• Instructions for the task
Each line below that contains the word "charge" must be copied.

• Supplied entries

Relaxed point defects in Hg3CdSe4 (Pmn21)

Each is one defect in a periodic cell, named by the atoms that it adds and removes. Nearby atoms may have rearranged, and its site needn't be the most stable one. Unless it was free, the lattice is the bulk crystal's, which may come from another functional.

One interstitial Be atom (BeCd6Hg18Se24, charge +2), loosely relaxed in r2SCAN:
49
Lattice="0 7.5554 -7.1371 8.7254 0 -7.1371 -8.7254 -7.5554 -7.1371" pbc="T T T"
Cd -0.004 -1.227 -17.926
Hg 2.292 2.592 -17.862
Se -2.198 -2.455 -17.08
Se 0.099 1.247 -16.945
Hg -0.432 -6.245 -14.471
Hg -1.942 -2.779 -14.541
Cd -4.195 1.39 -14.358
Hg 6.232 4.808 -14.429
Hg 2.123 -2.041 -14.318
Hg -0.012 1.219 -14.288
Cd 4.421 1.169 -14.219
Se 2.228 2.443 -13.456
Se -4.707 -1.126 -13.437
Se -2.36 -5.002 -13.275
Se -0.144 -1.296 -13.289
Be -6.605 -0.046 -13.299
Se -2.106 2.533 -13.33
Hg -4.416 -1.133 -10.769
Hg 2.276 2.498 -10.829
Hg 6.567 2.57 -10.798
Hg 4.311 -1.176 -10.657
Hg 4.296 6.412 -10.69
Hg -1.964 -4.921 -10.575
Cd 0.014 -1.225 -10.609
Hg -2.131 2.566 -10.644
Hg -6.443 -4.977 -10.537
Se -2.238 -2.408 -9.866
Se 0.076 1.308 -9.858
Se 2.181 5.034 -9.918
Se -2.164 5.119 -9.854
Se -4.238 -6.219 -9.843
Se -6.576 -2.455 -9.786
Se 2.175 -2.491 -9.792
Se 4.422 1.328 -9.792
Se -4.305 1.313 -9.745
Hg 2.156 4.557 -7.372
Hg -2.137 -2.58 -7.232
Hg 0.055 1.106 -7.241
Cd 4.292 1.224 -7.167
Hg 2.171 -2.562 -7.097
Se -6.614 -5.406 -6.251
Se -2.105 2.447 -6.298
Se 0.251 6.395 -6.308
Se -4.317 -1.338 -6.199
Se -0.009 -1.321 -6.211
Se 4.371 -1.251 -6.233
Se 2.151 2.352 -6.101
Cd 0.023 -1.215 -3.554
Se 0.015 1.301 -2.761

One interstitial Be atom (BeCd6Hg18Se24), loosely relaxed in r2SCAN:
49
Lattice="0 7.5554 -7.1371 8.7254 0 -7.1371 -8.7254 -7.5554 -7.1371" pbc="T T T"
Hg 2.632 2.799 -17.888
Cd 0.017 -0.814 -17.792
Se 0.038 1.836 -17.679
Se -2.107 -2.273 -16.947
Hg -0.015 0.266 -14.764
Hg 0.078 -6.697 -14.532
Hg 6.51 4.979 -14.359
Hg -2.179 -2.417 -14.312
Hg 2.039 -2.173 -14.323
Cd -4.338 1.23 -14.128
Cd 4.318 1.382 -14.147
Se -2.058 2.345 -13.46
Se -2.124 -5.101 -13.441
Se -4.418 -1.315 -13.383
Se 1.999 2.342 -13.417
Se -0.036 -2.461 -12.714
Be 0.025 -4.708 -12.491
Hg -2.095 2.611 -10.863
Hg 2.293 2.581 -10.842
Hg -6.536 -4.825 -10.659
Hg -2.52 -4.765 -10.689
Hg -4.372 -1.103 -10.735
Hg 4.402 -1.052 -10.685
Hg 6.516 2.783 -10.712
Hg 4.373 6.436 -10.724
Cd 0.026 -1.19 -10.362
Se -2.157 5.121 -9.863
Se 2.192 5.112 -9.85
Se -6.626 -2.294 -9.825
Se 0.06 1.368 -9.79
Se -4.459 -6.204 -9.686
Se -4.213 1.361 -9.705
Se 4.426 1.43 -9.717
Se 2.305 -2.362 -9.648
Se -2.287 -2.35 -9.648
Hg 2.151 4.913 -7.221
Hg 0.038 1.163 -7.135
Cd 4.375 1.163 -7.073
Hg -2.365 -2.719 -6.968
Hg 2.142 -2.717 -6.968
Se -6.594 -5.031 -6.357
Se -0.065 -1.336 -6.259
Se 4.35 -1.324 -6.231
Se -4.429 -1.189 -6.214
Se -2.142 2.505 -6.221
Se 2.228 2.463 -6.194
Se -0.005 6.149 -6.163
Cd 0.031 -1.193 -3.621
Se -0.024 1.355 -2.792

One interstitial Be atom (BeCd6Hg18Se24, charge +1, atomic moments summing to 0.6 μB), loosely relaxed in r2SCAN:
49
Lattice="0 7.5554 -7.1371 8.7254 0 -7.1371 -8.7254 -7.5554 -7.1371" pbc="T T T"
Cd 0.011 -0.854 -17.925
Hg 2.607 2.783 -17.839
Se 0.016 1.773 -17.587
Se -2.071 -2.253 -16.921
Hg 0.05 -6.693 -14.559
Hg 0.039 0.929 -14.403
Hg 6.493 4.934 -14.399
Hg -2.233 -2.475 -14.296
Hg 2.071 -2.308 -14.318
Cd -4.431 1.147 -14.194
Cd 4.411 1.239 -14.214
Se -2.195 2.361 -13.454
Se -2.108 -5.124 -13.416
Se -4.448 -1.359 -13.385
Se 2.177 2.385 -13.385
Se -0.046 -2.398 -12.766
Be 0.007 -4.683 -12.43
Hg -2.059 2.614 -10.826
Hg -6.578 -4.769 -10.666
Hg -2.546 -4.816 -10.675
Hg -4.388 -1.129 -10.743
Hg 4.419 -1.037 -10.698
Hg 2.253 2.549 -10.731
Hg 6.521 2.809 -10.695
Hg 4.417 6.408 -10.719
Cd 0.02 -1.187 -10.4
Se -2.154 5.121 -9.893
Se 2.199 5.113 -9.895
Se -6.655 -2.256 -9.809
Se 0.046 1.35 -9.766
Se -4.517 -6.215 -9.72
Se -2.28 -2.376 -9.706
Se 2.296 -2.357 -9.692
Se -4.206 1.337 -9.748
Se 4.442 1.424 -9.712
Hg 2.152 4.859 -7.282
Hg -2.284 -2.656 -7.051
Cd 4.389 1.121 -7.069
Hg 0.042 1.209 -7.077
Hg 2.145 -2.646 -7.038
Se -6.633 -5.065 -6.304
Se -0.047 -1.335 -6.267
Se 4.371 -1.359 -6.223
Se -4.42 -1.273 -6.215
Se 2.255 2.447 -6.191
Se -2.149 2.491 -6.207
Se -0.007 6.12 -6.25
Cd 0.032 -1.182 -3.625
Se -0.031 1.364 -2.814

• Answer for the task
One interstitial Be atom (BeCd6Hg18Se24, charge +2), loosely relaxed in r2SCAN:
One interstitial Be atom (BeCd6Hg18Se24, charge +1, atomic moments summing to 0.6 μB), loosely relaxed in r2SCAN:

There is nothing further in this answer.